TASK DETAILS ::
Gather all lines from the material that contain "Within".

INFORMATION SUPPLIED ::
Computed values

- LuCrB4 in Cmmm: r2SCAN enthalpy of formation -0.73 eV/atom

- trigonal TaBiSrO$_{6}$ in P$\bar{3}$1c: r2SCAN shifted to the HSE06 gap lowest photon energy with direct absorption coefficient α$_{dir}$ ≥ 1 μm⁻¹ 3.30 eV, computed energy difference ΔE (absorption onset minus band gap) 0.20 eV, lowest photon energy with direct absorption coefficient α$_{dir}$ ≥ 10 μm⁻¹ 3.84 eV, direct absorption coefficient at 589 nm 0.00 per μm, limiting efficiency of a 0.5-micrometre-thick solar cell based on the direct absorption spectrum 2.2 %
- CsNpF5 in C2/c: r2SCAN V/N 27 Å³ per atom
Simulation summary

We ran GGA-PBE on Cr3Si-type Mo₃Pt (-1% equibiaxial strain in (111)) (remark: doubtful: the average over energy may be far from the value at the Fermi level itself, and can even change the other way) and found that its near-Fermi-level density of states (DOS, window half-width ≈ 0.2 eV) is 1.043 states/eV per atom.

{"compound": "K2NaCl3", "space_group": "P-3m1", "system": "+1.5% biaxial strain in the (0001) plane, other dimensions held", "method": "DFT (PBEsol)", "remark": "without LO-TO splitting", "highest Γ-point phonon frequency [cm-1]": 194}
{"compound": "TiVO4", "space_group": "I-4m2, #119", "system": "at 8 GPa", "method": "DFT (PBEsol)", "volumetric strain [%]": -4.857}
{"compound": "AgCuBr2", "space_group": "P3m1, #156", "method": "DFT-LDA", "lowest zone-centre optic mode frequency (negative when imaginary) [cm-1]": 23.94}
{"compound": "ordered Ge0.5Si0.5O2", "space_group": "Cmmm, #65", "method": "SevenNet-l3i5+D3(BJ) (machine-learned potential)", "atomic volume [Å3/atom]": 8.6}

Computed values

Within r²SCAN+rVV10, In2ZrF6 (space group P-3m1) is found to have an average volume per atom of 20.2 Å^3/atom.

Within DFT-r2SCAN, CuAu$_{5}$Bi (space group P4/mmm, tetragonal) is found to have a Fermi-level density of states of 0.39 per eV per atom.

ANSWER SPACE ::
Within r²SCAN+rVV10, In2ZrF6 (space group P-3m1) is found to have an average volume per atom of 20.2 Å^3/atom.
Within DFT-r2SCAN, CuAu$_{5}$Bi (space group P4/mmm, tetragonal) is found to have a Fermi-level density of states of 0.39 per eV per atom.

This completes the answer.